## PROBLEM
Set down exactly the lines in the records below that run from the line with "Ti2Ni3Cu3 (Pmm2, No." to the line with "ZnBeGe2N4 (Pc, No.", inclusive, and nothing more.

Stored items from a collection
*** Block opens ***

Calculated properties

ordered Cs₁.₅Rb₀.₅S [No. 115] by r2SCAN+rVV10 -> hole mass (harmonic mean over directions) 2.096 m_e
YScGa₂N₄ [No. 160], constrained to the YScIn₂N₄ lattice by DFT (PBEsol) (remark: doubtful: a control may not isolate what it is meant to, or may not be quite as described) -> hole mass (harmonic mean over directions) 0.624 m_e
Mg2SnZnO4 [P2/m] by M06-SX (remark: doubtful) -> hole mass (harmonic mean over directions) 1.234 m_e
bcc Ar [Im-3m] by HSE06+D3 (remark: doubtful) -> hole mass (harmonic mean over directions) 3.680 m_e
Rb₂InGaAs₂O [No. 8], at p = 3 GPa by WC (remark: doubtful) -> hole mass (harmonic mean over directions) 0.346 m_e
NaLaZr₂O₆ [No. 123] by r2SCAN meta-GGA (remark: doubtful) -> hole mass (harmonic mean over directions) 1.682 m_e
C3H5N9 [P-1], -2% biaxial strain in the (001) plane by rVV10 (remark: doubtful) -> hole mass (harmonic mean over directions) 5.354 m_e
C₂N₄O₄S₃ [No. 15], at p = 3 GPa by SCAN+rVV10 -> hole mass (harmonic mean over directions) 2.411 m_e
B₅H₉ [No. 107] by DFT-LDA (remark: doubtful) -> hole mass (harmonic mean over directions) 2.124 m_e
Al₆Te₂Se₃S [No. 156], (0001) in-plane biaxial strain of +1% by TM -> hole mass (harmonic mean over directions) 0.359 m_e
Sb₂SO₆ [No. 68] by SCAN -> hole mass (harmonic mean over directions) 1.066 m_e, median energy of the optical transitions 6.457 eV
CuAlSiTe₄ [No. 82] by mTASK -> hole mass (harmonic mean over directions) 0.458 m_e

DFT results

r2SCAN run on Rh5Ga4Sn (P4/mmm), 119Sn Mössbauer resonance finished: Sn isomer shift relative to CaSnO3 or SnO2 = 1.59 mm/s, Mössbauer quadrupole splitting of tin = 0.95 mm/s, Sn-site Vzz = -11.4 ×10²¹ V/m², Sn-site field-gradient asymmetry parameter = 0.00
r2SCAN run on KCu2(SO4)2(OH)·H2O (Cm) finished: energy above hull (E_hull) = 0.0 meV per atom, E_coh per atom = 4.12 eV per atom, ρ = 3.42 g/cm³
r2SCAN run on CaIrSiN (P4/nmm), 193Ir Mössbauer resonance finished: δ(Ir) relative to metallic Ir = 0.43 mm/s
r2SCAN run on Ba2SrPoO6 (R-3) finished: magnitude of e²qQ/h at the Sr site = 20.8 MHz, position of the highest-frequency peak in the strontium NQR spectrum = 3.47 MHz, Po-site Vzz = 0.089 ×10²¹ V/m², Po-site field-gradient asymmetry parameter = 0.00, O-site Vzz = 10.5 ×10²¹ V/m², O-site field-gradient asymmetry parameter = 0.13
r2SCAN run on SrHf(PO4)2 (C2/c) finished: effective mass of holes in the b direction = 3.3 mₑ, hole effective mass at 12° from the normal to the ab plane = 7.0 mₑ, hole eff. mass (12° from a) = 23 mₑ
r2SCAN run on LaPtCuIn2 (P4/nmm) finished: ρ = 9.36 g/cm³
r2SCAN shifted to the HSE06 gap run on Mn4Te3Se (P-6m2) finished: calculated onset–gap separation (E_onset − E_gap) = 0.45 eV, direct absorption edge (α = 10 μm⁻¹) = 2.29 eV, optical absorption coefficient for vertical transitions at a wavelength of 589 nm = 3.0 per μm, theoretical maximum power conversion efficiency of a 0.5 μm thick solar cell from direct absorption = 17.3 %
r2SCAN shifted to the HSE06 gap + spin-orbit coupling run on FrPbI2Br (P4/mmm) finished: calculated onset–gap separation (E_onset − E_gap) = 0.20 eV, direct absorption edge (α = 10 μm⁻¹) = 2.00 eV, optical absorption coefficient for vertical transitions at a wavelength of 589 nm = 14 per μm, theoretical maximum power conversion efficiency of a 0.5 μm thick solar cell from direct absorption = 15.9 %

lithium vanadyl arsenate (P21/m, No. 11) / r²SCAN+U / bulk modulus B_0 67 GPa
Sc2MoO6 (P321, No. 150) / HSE06 / computed smallest direct band-gap energy E_g,dir 3.79 eV
Co4AlGe3(10-11) surface (R3, No. 146) / r2SCAN (remark: on the second side of (10−11), next to Al, Co and Ge) / DFT-r2SCAN reaction barrier for N2 dissociation from the adsorbed molecular precursor 2.54 eV / activation barrier E_a for dissociative adsorption of N2(g) calculated with the r2SCAN functional 1.59 eV / E_FS(N2 dissociation, adjacent fragments, r²SCAN) 1.00 eV / N2 dissociation TS energy (r2SCAN) 1.593 eV
Y16Zn7PdS32 (P-43m, No. 215) / r²SCANh / atomic volume 23.6 A^3/atom
K2SrCdSb2 (Pmc21, No. 26) / HSE06 / computed band gap E_g 0.87 eV
LuAg16In7B8S32 (I-4, No. 82) / HSE06 / atomic volume 20.4 A^3/atom
CuAu-I ordered In0.5Ga0.5As (P-4m2, No. 115) / r2SCAN / ρ_calc 5.44 g/cm3 / ΔE vs. competing phases 24 meV per atom / cohesive energy 3.14 eV atom⁻¹
DyMg4O(BO3)3 (Cm) / r²SCAN+rVV10 / atomic volume 10.0 A^3/atom
Fe2Co3Si (P-3m1, No. 164) / r2SCAN / rigidity modulus 122 GPa / Young modulus 307 GPa
CePtSi2 (Cmcm, No. 63) / r2SCAN / ρ_calc 8.54 g/cm3 / ΔE vs. competing phases -20 meV per atom / cohesive energy 5.82 eV atom⁻¹ / density of states at the Fermi level 0.65 per eV per atom
PtAl5 (I4/mcm, No. 140) / r2SCAN / atomic volume 16.8 A^3/atom
Cu2ZnSnTe2Se2 (C2, No. 5) / HSE06+D3 / computed smallest direct band-gap energy E_g,dir 0.78 eV / computed E_g^SOC 0.63 eV / ρ_calc 6.06 g/cm3 / ΔE vs. competing phases 23 meV per atom
Li4Hf2Si3O12 (R-3c, No. 167) / evGW0 from r²SCAN / E_g^dir (evGW₀) 7.84 eV
Mg2AlAsN4 (Pmn21) / r2SCAN / energy of the self-trapped hole level above the valence band maximum 0.74 eV / self-trapping energy for holes 0.29 eV
CaGaP (Pnma, No. 62) / r2SCAN / atomic volume 21.7 A^3/atom
Hf3BN2 (P-3m1, No. 164) / r2SCAN / bulk modulus B_0 231 GPa
HfGeS3 (Pnma, No. 62) / r²SCAN+rVV10 / magnetization M 0.00 Bohr magnetons per atom
BiInO4 (Cmmm, No. 65) / HSE06 / computed smallest direct band-gap energy E_g,dir 0.73 eV
SiBr3F (Pnma, No. 62) / derived from HSE06, and from the study of self-trapping (r²SCAN+rVV10, with the carrier's self-interaction removed), with any spin-orbit correction / computed band gap (including any spin-orbit correction) minus the self-trapped electron level depth 3.04 eV
Ni4Pd (Immm, No. 71) / r2SCAN / enthalpy of formation 0.04 eV atom⁻¹
half-Heusler GdNiBi / r2SCAN / magnetization M 0.00 Bohr magnetons per atom
Ti2Ni3Cu3 (Pmm2, No. 25) / revTPSS / ρ_calc 8.11 g/cm3 / density of states at the Fermi level 0.51 per eV per atom
ZnBeGe2N4 (Pc, No. 7) / HSE06 / computed band gap E_g 3.93 eV
Zr2GaSb3 (P-4m2) / r²SCAN+rVV10 / elongation of the equilibrium crystal shape 1 / flatness of the equilibrium crystal shape 1.23 / largest {hkl} Wulff area fraction 25 % / average surface energy of the equilibrium crystal shape 1.24 J m-2 / E_f of a 5 nm nanoparticle -0.469 eV atom⁻¹ / equilibrium morphology sphericity 0.95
With DD-PBE0 on HSE06 geometries, we obtain for the N–vacancy complex (N_O–V_Zn) in monoclinic ZnGaInO4 (P2/m, monoclinic) (Ga and Zn ordered in rows, charge -2, spin 1/2, on the O site with 2 Ga and 2 Zn at a mean 2.03 Å, about Cs symmetry, nucleus: Ga with 4 O at 1.89 to 2.05 Å and 1 N at 1.90 Å, 1.9 Å from the atom with the most spin, mean of 2 alike) (remark: the isotropic part lacks core polarization) an isotropic hf interaction constant a of ⁶⁹Ga of -137 MHz and a ⁶⁹Ga anisotropic hyperfine parameter b (A∥ = a + 2b) of 1.89 MHz.

With r2SCAN on HSE06 geometries, we obtain for a vacancy of Ga next to interstitial F in wurtzite GaN (P63mc) (charge +1, spin 3/2, about C3v symmetry, nucleus: Ga with 4 N at 1.94 to 1.96 Å, 4.71 Å from the atom with the most spin, mean of 6 alike) (remark: a state with opposed spins is lower; the ground state is unsure; the isotropic part lacks core polarization; in a test radical the isotropic part was over 25% off the all-electron value) an isotropic hf interaction constant a of ⁶⁹Ga of 1.90 MHz and a ⁶⁹Ga anisotropic hyperfine parameter b (A∥ = a + 2b) of 0.81 MHz.

Calculations on the C–H complex (C_O–H_i) in beta-Ga2O3 (C2/m, monoclinic) (charge 0, spin 1/2, on the O site with 3 Ga at a mean 1.91 Å, about Cs symmetry, nucleus: Ga with 5 O at 1.94 to 2.08 Å and 1 C at 2.09 Å, 2.09 Å from the atom with the most spin, mean of 2 alike) with HSE06 (remark: this charge is never the stable one; the isotropic part lacks core polarization) yield an isotropic hf interaction constant a of ⁶⁹Ga of 191 MHz and a ⁶⁹Ga anisotropic hyperfine parameter b (A∥ = a + 2b) of 25.9 MHz.

With HSE06, we obtain for a vacancy of As next to a vacancy of Ga in zinc-blende GaAs (F-43m) (charge +1, spin 1/2, about Cs symmetry, nucleus: Ga with 4 As at 2.44 to 2.50 Å, 5.91 Å from the atom with the most spin, mean of 2 alike) (remark: sensitive to the k-mesh; the isotropic part lacks core polarization) an isotropic hf interaction constant a of ⁶⁹Ga of 46.5 MHz and a ⁶⁹Ga anisotropic hyperfine parameter b (A∥ = a + 2b) of 6.93 MHz.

*** Block closes ***

## TASK RESPONSE
Ti2Ni3Cu3 (Pmm2, No. 25) / revTPSS / ρ_calc 8.11 g/cm3 / density of states at the Fermi level 0.51 per eV per atom
ZnBeGe2N4 (Pc, No. 7) / HSE06 / computed band gap E_g 3.93 eV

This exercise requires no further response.